• REQUIRED WORK
The data must be returned in full, with no character altered.

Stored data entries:
════

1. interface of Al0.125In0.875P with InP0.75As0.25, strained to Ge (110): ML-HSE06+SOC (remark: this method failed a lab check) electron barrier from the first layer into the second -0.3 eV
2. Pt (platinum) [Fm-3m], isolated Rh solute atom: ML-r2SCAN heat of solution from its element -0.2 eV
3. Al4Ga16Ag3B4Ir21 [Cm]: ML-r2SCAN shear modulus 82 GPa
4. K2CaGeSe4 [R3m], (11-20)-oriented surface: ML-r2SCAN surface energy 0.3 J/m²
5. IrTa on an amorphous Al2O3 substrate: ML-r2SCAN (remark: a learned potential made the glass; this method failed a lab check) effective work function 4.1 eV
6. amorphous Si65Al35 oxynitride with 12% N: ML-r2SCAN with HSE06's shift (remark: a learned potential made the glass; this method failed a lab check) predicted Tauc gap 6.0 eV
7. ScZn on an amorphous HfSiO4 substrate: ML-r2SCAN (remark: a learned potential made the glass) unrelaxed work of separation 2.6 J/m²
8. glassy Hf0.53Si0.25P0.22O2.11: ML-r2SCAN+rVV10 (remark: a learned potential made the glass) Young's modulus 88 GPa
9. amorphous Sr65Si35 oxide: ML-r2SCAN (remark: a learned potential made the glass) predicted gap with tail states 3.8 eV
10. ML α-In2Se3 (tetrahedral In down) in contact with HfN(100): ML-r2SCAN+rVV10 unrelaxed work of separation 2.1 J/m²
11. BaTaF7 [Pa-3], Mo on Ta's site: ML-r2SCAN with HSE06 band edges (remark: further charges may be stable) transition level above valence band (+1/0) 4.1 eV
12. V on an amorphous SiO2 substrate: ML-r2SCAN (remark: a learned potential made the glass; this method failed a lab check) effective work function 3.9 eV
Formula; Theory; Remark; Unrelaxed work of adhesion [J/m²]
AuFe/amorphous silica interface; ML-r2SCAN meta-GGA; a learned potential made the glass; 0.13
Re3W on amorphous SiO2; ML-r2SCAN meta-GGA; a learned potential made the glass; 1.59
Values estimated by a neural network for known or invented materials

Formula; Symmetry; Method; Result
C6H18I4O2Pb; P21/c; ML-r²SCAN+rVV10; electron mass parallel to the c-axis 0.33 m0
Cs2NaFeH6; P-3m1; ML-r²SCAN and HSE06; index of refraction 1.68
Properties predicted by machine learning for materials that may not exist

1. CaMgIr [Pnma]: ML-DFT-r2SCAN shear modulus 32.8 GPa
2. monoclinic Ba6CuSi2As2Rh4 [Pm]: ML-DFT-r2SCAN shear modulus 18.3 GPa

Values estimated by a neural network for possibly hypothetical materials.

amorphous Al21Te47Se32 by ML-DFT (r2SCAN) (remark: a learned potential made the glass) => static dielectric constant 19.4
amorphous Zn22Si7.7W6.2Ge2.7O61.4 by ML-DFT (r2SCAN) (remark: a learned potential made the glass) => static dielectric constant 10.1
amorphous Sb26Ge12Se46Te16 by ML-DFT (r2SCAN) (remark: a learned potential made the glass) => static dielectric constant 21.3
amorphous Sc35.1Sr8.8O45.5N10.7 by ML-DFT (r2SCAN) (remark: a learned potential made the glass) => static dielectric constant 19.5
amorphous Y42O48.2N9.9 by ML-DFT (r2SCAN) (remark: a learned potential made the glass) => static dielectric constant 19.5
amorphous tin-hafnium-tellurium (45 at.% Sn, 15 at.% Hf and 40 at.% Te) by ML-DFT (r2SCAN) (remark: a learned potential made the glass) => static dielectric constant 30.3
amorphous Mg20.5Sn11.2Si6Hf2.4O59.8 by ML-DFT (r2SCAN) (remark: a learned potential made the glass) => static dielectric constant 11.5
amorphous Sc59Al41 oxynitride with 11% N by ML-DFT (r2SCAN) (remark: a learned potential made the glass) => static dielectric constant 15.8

════

• ANSWER BOX
1. interface of Al0.125In0.875P with InP0.75As0.25, strained to Ge (110): ML-HSE06+SOC (remark: this method failed a lab check) electron barrier from the first layer into the second -0.3 eV
2. Pt (platinum) [Fm-3m], isolated Rh solute atom: ML-r2SCAN heat of solution from its element -0.2 eV
3. Al4Ga16Ag3B4Ir21 [Cm]: ML-r2SCAN shear modulus 82 GPa
4. K2CaGeSe4 [R3m], (11-20)-oriented surface: ML-r2SCAN surface energy 0.3 J/m²
5. IrTa on an amorphous Al2O3 substrate: ML-r2SCAN (remark: a learned potential made the glass; this method failed a lab check) effective work function 4.1 eV
6. amorphous Si65Al35 oxynitride with 12% N: ML-r2SCAN with HSE06's shift (remark: a learned potential made the glass; this method failed a lab check) predicted Tauc gap 6.0 eV
7. ScZn on an amorphous HfSiO4 substrate: ML-r2SCAN (remark: a learned potential made the glass) unrelaxed work of separation 2.6 J/m²
8. glassy Hf0.53Si0.25P0.22O2.11: ML-r2SCAN+rVV10 (remark: a learned potential made the glass) Young's modulus 88 GPa
9. amorphous Sr65Si35 oxide: ML-r2SCAN (remark: a learned potential made the glass) predicted gap with tail states 3.8 eV
10. ML α-In2Se3 (tetrahedral In down) in contact with HfN(100): ML-r2SCAN+rVV10 unrelaxed work of separation 2.1 J/m²
11. BaTaF7 [Pa-3], Mo on Ta's site: ML-r2SCAN with HSE06 band edges (remark: further charges may be stable) transition level above valence band (+1/0) 4.1 eV
12. V on an amorphous SiO2 substrate: ML-r2SCAN (remark: a learned potential made the glass; this method failed a lab check) effective work function 3.9 eV
Formula; Theory; Remark; Unrelaxed work of adhesion [J/m²]
AuFe/amorphous silica interface; ML-r2SCAN meta-GGA; a learned potential made the glass; 0.13
Re3W on amorphous SiO2; ML-r2SCAN meta-GGA; a learned potential made the glass; 1.59
Values estimated by a neural network for known or invented materials

Formula; Symmetry; Method; Result
C6H18I4O2Pb; P21/c; ML-r²SCAN+rVV10; electron mass parallel to the c-axis 0.33 m0
Cs2NaFeH6; P-3m1; ML-r²SCAN and HSE06; index of refraction 1.68
Properties predicted by machine learning for materials that may not exist

1. CaMgIr [Pnma]: ML-DFT-r2SCAN shear modulus 32.8 GPa
2. monoclinic Ba6CuSi2As2Rh4 [Pm]: ML-DFT-r2SCAN shear modulus 18.3 GPa

Values estimated by a neural network for possibly hypothetical materials.

amorphous Al21Te47Se32 by ML-DFT (r2SCAN) (remark: a learned potential made the glass) => static dielectric constant 19.4
amorphous Zn22Si7.7W6.2Ge2.7O61.4 by ML-DFT (r2SCAN) (remark: a learned potential made the glass) => static dielectric constant 10.1
amorphous Sb26Ge12Se46Te16 by ML-DFT (r2SCAN) (remark: a learned potential made the glass) => static dielectric constant 21.3
amorphous Sc35.1Sr8.8O45.5N10.7 by ML-DFT (r2SCAN) (remark: a learned potential made the glass) => static dielectric constant 19.5
amorphous Y42O48.2N9.9 by ML-DFT (r2SCAN) (remark: a learned potential made the glass) => static dielectric constant 19.5
amorphous tin-hafnium-tellurium (45 at.% Sn, 15 at.% Hf and 40 at.% Te) by ML-DFT (r2SCAN) (remark: a learned potential made the glass) => static dielectric constant 30.3
amorphous Mg20.5Sn11.2Si6Hf2.4O59.8 by ML-DFT (r2SCAN) (remark: a learned potential made the glass) => static dielectric constant 11.5
amorphous Sc59Al41 oxynitride with 11% N by ML-DFT (r2SCAN) (remark: a learned potential made the glass) => static dielectric constant 15.8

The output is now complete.